* **Work item**:
For the records below, print the lines from the line with "(r2SCAN), -, 4.5" through the line with "(r2SCAN), doubtful, 3.5" exactly as written; include both end lines and exclude the rest.

* **Material for this task**:
Crystal, Symmetry, System, Theory, Remark, ΔE_f [eV]
NiTa3, Pm-3n, "point defect V_Ta⁰, Ni-rich environment, 32 atoms per supercell", DFT-PBEsol, -, 2.5
AgNa2Cl3, I4/mmm, "point defect O_i⁰, supercell size: 30 atoms, reference: pure elements", DFT (r2SCAN), -, 1.3
strontium scandate (SrSc2O4), Fd-3m, "point defect V_O⁰, supercell size: 56 atoms, reference: pure elements", MACE-MPA-0 (machine-learned potential), -, 4.9
Al5N4As, Cm, "point defect V_N⁰ (site 1 of 2), supercell size: 30 atoms, reference: pure elements", DFT (r2SCAN), -, 4.5
Al2Co2Ir2MnHf, P-4m2, "point defect Co_Hf⁰, supercell size: 32 atoms, reference: pure elements", AM05, doubtful: it includes the strain energy of another functional's geometry, 2.9
GaZnCoRh, F-43m, "point defect V_Ga⁰, supercell size: 32 atoms, reference: pure elements", DFT (r2SCAN), doubtful, 3.5
Sr2N2Cl, C2/c, "neutral Cl-on-N antisite, 30-atom cell, from the pure elements", DFT (r2SCAN), -, 0.6
InGaAsSb, P1, "neutral As-on-Ga antisite (next to 3 As and 1 Sb), 32-atom cell, from the pure elements", PET-OMat-S (machine-learned potential), -, 1.2
Nb7Ru, I4/mmm, "neutral Nb vacancy (site 1 of 3), 32-atom cell, Nb-rich", PET-OMat-S (machine-learned potential), -, 2.3
La2Pt3AuAl4, P-4m2, "neutral La interstitial, 40-atom cell, from the pure elements", DFT-PBEsol, -, 1.8
AlCuRh14, P4/mmm, "point defect Cu_Rh⁰ (site 2 of 5), supercell size: 32 atoms, reference: pure elements", hybrid DFT (HSE06), doubtful: it includes the strain energy of another functional's geometry, 0.6
Pt3Pd13, Amm2, "neutral Pd vacancy (site 6 of 7), 32-atom cell, Pt-rich", DFT (r2SCAN), -, 1.1
AlZnCuCa, R3m, "point defect V_Cu⁰, supercell size: 32 atoms, reference: pure elements", DFT (r2SCAN), -, 0.9
MnPbNa2Br6, R3, "point defect V_Na⁰ (site 2 of 2), supercell size: 30 atoms, reference: pure elements", hybrid DFT (HSE06), doubtful: it includes the strain energy of another functional's geometry, 4.2
CuCo3Ni2S8, R3m, "neutral Ni vacancy (6-fold site), 28-atom cell, from the pure elements", DFT-PBEsol, -, 2.6
ScYLa2O6, Pm, "point defect V_O⁰ (site 6 of 6), supercell size: 30 atoms, reference: pure elements", LAK, doubtful: it includes the strain energy of another functional's geometry, 6.7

Within PBEsol+D3(BJ), ordered Cd0.25Mg0.75Te (space group Pmm2, No. 25) is found to have a volume of 32.3 A^3/atom.

Within r²SCAN, SrMg4S2O3 (space group Cm) is found to have an ε_s of 9.6.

intermetallic SrAu₃Al₄ (space group P4/mmm) | ab initio molecular dynamics (r2SCAN, at a learned potential's melting point) (remark: with its light atoms made heavier) | mean diffusion coefficient of the melt's atoms at the calculated melting point, by ab initio dynamics: 1.3 10⁻⁵ cm²/s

Computed values

Within rVV10, an ultrathin sheet of Sr2SnI6 (strontium tin iodide) (C2/m, monoclinic) (2 layers) is found to have a cleavage energy Ecl of 0.23 J/m². An ultrathin sheet of CaOCl (C2/m, monoclinic) (1 layer) was studied in rVV10, where its cleavage energy Ecl equals 0.24 J/m². An ultrathin sheet of VPt3S4Se4 (Pm, monoclinic) (1 layer) was studied in r2SCAN+D3(BJ), where its cleavage energy Ecl equals 0.48 J/m². Within r2SCAN+rVV10, an ultrathin sheet of PtNb2Te6 (platinum niobium telluride) (C2/m, monoclinic) (2 layers) is found to have a cleavage energy Ecl of 0.40 J/m². Within r2SCAN+D3(BJ), an ultrathin sheet of YBr3 (yttrium bromide) (R-3, rhombohedral) (4 layers) is found to have a cleavage energy Ecl of 0.17 J/m². A sheet of InSbSe (Cm) (2 layers) was studied in r2SCAN+D3(BJ), where its cleavage energy Ecl equals 0.27 J/m². An ultrathin sheet of Hf2PSe2 (R-3m, rhombohedral) (1 layer) was studied in r2SCAN+D3(BJ), where its cleavage energy Ecl equals 0.42 J/m². A sheet of LuH2Br (R-3m) (1 layer) was studied in PET-OMAD-S+D3(BJ) (machine-learned potential), where its cleavage energy Ecl equals 0.48 J/m². Within PET-OMat-S+D3(BJ) (machine-learned potential), a sheet of Hf2SnS5Se (Cm) (2 layers) is found to have a cleavage energy Ecl of 0.37 J/m². An ultrathin sheet of BiSb2GaTe6 (Cm, monoclinic) (1 layer) was studied in rVV10, where its cleavage energy Ecl equals 0.43 J/m². Within LDA, a sheet of SrMgBiI (R-3m) (2 layers) is found to have a cleavage energy Ecl of 0.14 J/m². An ultrathin sheet of Li2SeI6 (R-3, rhombohedral) (2 layers) was studied in HSE06+D3, where its cleavage energy Ecl equals 0.15 J/m².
rev-vdW-DF2 run on W3MoSe5Te3 [P3m1], +3% shear strain between [11-20] and [0001] (remark: doubtful) finished: conduction-band effective mass = 0.48 m_0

Computed values

At the HSE06 level, oxygen vacancy in TiN(001)/amorphous Ta₂O₅/TiN(001) capacitor stack with 5.2 nm⁻² of additional oxygen (8.6 Å from the electrode's outer plane at interface 1, in the amorphous Ta2O5, at a site bonded to 3 Ta, 8.6×10¹³ per cm²) (remark: one site in one model) shows a charge state at the electrode Fermi level of 2 e, a defect-induced gain in Bader electrons of the electrode of 0.66 and a smallest Ta-Ta separation across the vacancy of 3.72 Å.
According to HSE06 on r2SCAN geometries, an O atom (bonded to 2 In, 1 Ga and 1 Zn; 3.37 Å from the defect) at an O vacancy (charge +2; the missing O was bonded to 1 In, 1 Ga and 1 Zn; nearest metals Zn at 2.4 Å, In at 2.9 Å, Ga at 3.2 Å, Ga at 3.3 Å and Ga at 3.4 Å) in amorphous indium gallium zinc oxide with an atomic ratio of In:Ga:Zn = 1:3:2 (remark: such values missed their lab check; a learned potential made the glass) has a nuclear quadrupole coupling constant C_Q of ¹⁷O of 3.52 MHz.
At the r2SCAN + Boltzmann transport with a constant mean free path level, YPdIn [P6̄2m, #189] (r2SCAN structure) (remark: this method missed its lab check; may not be converged; so anisotropic that a polycrystal's value can lie far from the mean) shows an apparent carrier density 1/(e·abs(⟨R_H⟩)) at 295 K of 2.52 ×10²² cm⁻³ and a μ_Hall/ℓ (T = 295 K, MFP ℓ in nm) of 1.57 cm² V⁻¹ s⁻¹.
At the r2SCAN level, a Zn atom (bonded to 6 O; to 4 O without the defect; 3.49 Å from the defect) at an O vacancy (charge 0; the missing O was bonded to 1 In, 1 Ga and 2 Zn; nearest metals In at 1.6 Å, Zn at 1.8 Å, Ga at 2.3 Å, Zn at 2.8 Å and Ga at 3.4 Å) in a-InGaZnO₄ (cooling rate 270 K/ps) (remark: not checked against measurements; a learned potential made the glass; with the core hole its sign may differ) shows an initial-state contribution to the Zn 1s binding energy shift from the average over Zn atoms in the defect-free film of -0.36 eV and a Zn 1s BE shift (initial state only, same atom, defective minus pristine) of -0.37 eV.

* **Task answer**:
Al5N4As, Cm, "point defect V_N⁰ (site 1 of 2), supercell size: 30 atoms, reference: pure elements", DFT (r2SCAN), -, 4.5
Al2Co2Ir2MnHf, P-4m2, "point defect Co_Hf⁰, supercell size: 32 atoms, reference: pure elements", AM05, doubtful: it includes the strain energy of another functional's geometry, 2.9
GaZnCoRh, F-43m, "point defect V_Ga⁰, supercell size: 32 atoms, reference: pure elements", DFT (r2SCAN), doubtful, 3.5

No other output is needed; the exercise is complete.